● **Required work**
Nothing in the records may be left out or altered; reproduce them all exactly.

● **Records for this exercise**
Cs 9.528 -6.378 12.275
Cs 14.991 -6.37 12.282
S 6.834 -4.09 12.278
S 12.296 -4.099 12.291
S 14.98 -11.468 12.351
Zn 13.577 -10.092 13.716
Zn 8.223 -10.006 13.695
S 17.718 -11.466 14.934
S 12.209 -11.389 15
Zn 13.564 -12.636 16.331

Sn in place of one S atom (Cs8S31Sn9Zn12, charge -2), relaxed in r2SCAN:
60
Lattice="10.9099 0 0.0039 5.4493 0 10.9123 2.7247 -12.7213 5.4562" pbc="T T T"
S 9.302 -1.391 1.304
S 3.47 -0.708 1.292
Sn 5.392 -2.647 2.507
Sn 10.794 -2.666 2.702
S 4.143 -8.532 3.974
S 9.67 -8.586 4.094
Cs 6.844 -6.34 4.08
Cs 12.335 -6.337 4.126
S 12.237 -1.28 4.085
S 4.064 -4.187 4.177
S 9.555 -4.122 4.153
S 6.916 -1.32 4.153
Zn 7.989 -12.599 5.446
Sn 5.509 -10.037 5.382
Zn 2.726 -2.767 5.381
Zn 5.499 -0.078 5.443
Sn 10.951 -10.104 5.49
Zn 8.17 -2.691 5.473
S 6.946 -8.515 6.782
Cs 4.111 -6.462 6.807
Cs 9.617 -6.355 6.841
S 6.874 -4.181 6.791
S 3.951 -1.288 6.755
S 9.5 -11.456 6.878
S 12.415 -8.775 6.884
S 12.262 -4.061 6.874
S 9.474 -1.254 6.864
Sn 4.183 -11.831 7.016
Sn 5.378 -2.757 8.041
Zn 8.203 -9.941 8.147
Sn 10.886 -2.629 8.245
Zn 13.777 -10.084 8.466
S 6.73 -1.294 9.344
S 6.899 -11.416 9.485
Cs 12.298 -6.395 9.52
S 14.959 -4.172 9.468
S 12.23 -11.439 9.575
S 9.577 -8.601 9.551
S 15.087 -8.532 9.633
Cs 6.869 -6.318 9.561
S 9.459 -3.984 9.639
S 12.234 -1.296 9.723
Zn 16.218 -0.181 10.811
Sn 5.552 -10.037 10.923
Zn 13.527 -2.914 10.923
Zn 8.065 -2.468 10.88
Zn 13.608 -12.711 10.96
Sn 10.874 -10.049 11
S 12.455 -4.433 12.244
S 15.065 -11.438 12.305
S 6.889 -8.608 12.316
S 12.32 -8.576 12.255
Cs 15.113 -6.369 12.317
Cs 9.555 -6.255 12.272
S 6.828 -3.99 12.257
S 9.5 -11.462 12.386
Zn 13.769 -9.924 13.58
Zn 8.212 -10.006 13.71
S 12.396 -11.313 14.753
S 17.672 -11.477 14.887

● **Solution to this exercise**
Cs 9.528 -6.378 12.275
Cs 14.991 -6.37 12.282
S 6.834 -4.09 12.278
S 12.296 -4.099 12.291
S 14.98 -11.468 12.351
Zn 13.577 -10.092 13.716
Zn 8.223 -10.006 13.695
S 17.718 -11.466 14.934
S 12.209 -11.389 15
Zn 13.564 -12.636 16.331

Sn in place of one S atom (Cs8S31Sn9Zn12, charge -2), relaxed in r2SCAN:
60
Lattice="10.9099 0 0.0039 5.4493 0 10.9123 2.7247 -12.7213 5.4562" pbc="T T T"
S 9.302 -1.391 1.304
S 3.47 -0.708 1.292
Sn 5.392 -2.647 2.507
Sn 10.794 -2.666 2.702
S 4.143 -8.532 3.974
S 9.67 -8.586 4.094
Cs 6.844 -6.34 4.08
Cs 12.335 -6.337 4.126
S 12.237 -1.28 4.085
S 4.064 -4.187 4.177
S 9.555 -4.122 4.153
S 6.916 -1.32 4.153
Zn 7.989 -12.599 5.446
Sn 5.509 -10.037 5.382
Zn 2.726 -2.767 5.381
Zn 5.499 -0.078 5.443
Sn 10.951 -10.104 5.49
Zn 8.17 -2.691 5.473
S 6.946 -8.515 6.782
Cs 4.111 -6.462 6.807
Cs 9.617 -6.355 6.841
S 6.874 -4.181 6.791
S 3.951 -1.288 6.755
S 9.5 -11.456 6.878
S 12.415 -8.775 6.884
S 12.262 -4.061 6.874
S 9.474 -1.254 6.864
Sn 4.183 -11.831 7.016
Sn 5.378 -2.757 8.041
Zn 8.203 -9.941 8.147
Sn 10.886 -2.629 8.245
Zn 13.777 -10.084 8.466
S 6.73 -1.294 9.344
S 6.899 -11.416 9.485
Cs 12.298 -6.395 9.52
S 14.959 -4.172 9.468
S 12.23 -11.439 9.575
S 9.577 -8.601 9.551
S 15.087 -8.532 9.633
Cs 6.869 -6.318 9.561
S 9.459 -3.984 9.639
S 12.234 -1.296 9.723
Zn 16.218 -0.181 10.811
Sn 5.552 -10.037 10.923
Zn 13.527 -2.914 10.923
Zn 8.065 -2.468 10.88
Zn 13.608 -12.711 10.96
Sn 10.874 -10.049 11
S 12.455 -4.433 12.244
S 15.065 -11.438 12.305
S 6.889 -8.608 12.316
S 12.32 -8.576 12.255
Cs 15.113 -6.369 12.317
Cs 9.555 -6.255 12.272
S 6.828 -3.99 12.257
S 9.5 -11.462 12.386
Zn 13.769 -9.924 13.58
Zn 8.212 -10.006 13.71
S 12.396 -11.313 14.753
S 17.672 -11.477 14.887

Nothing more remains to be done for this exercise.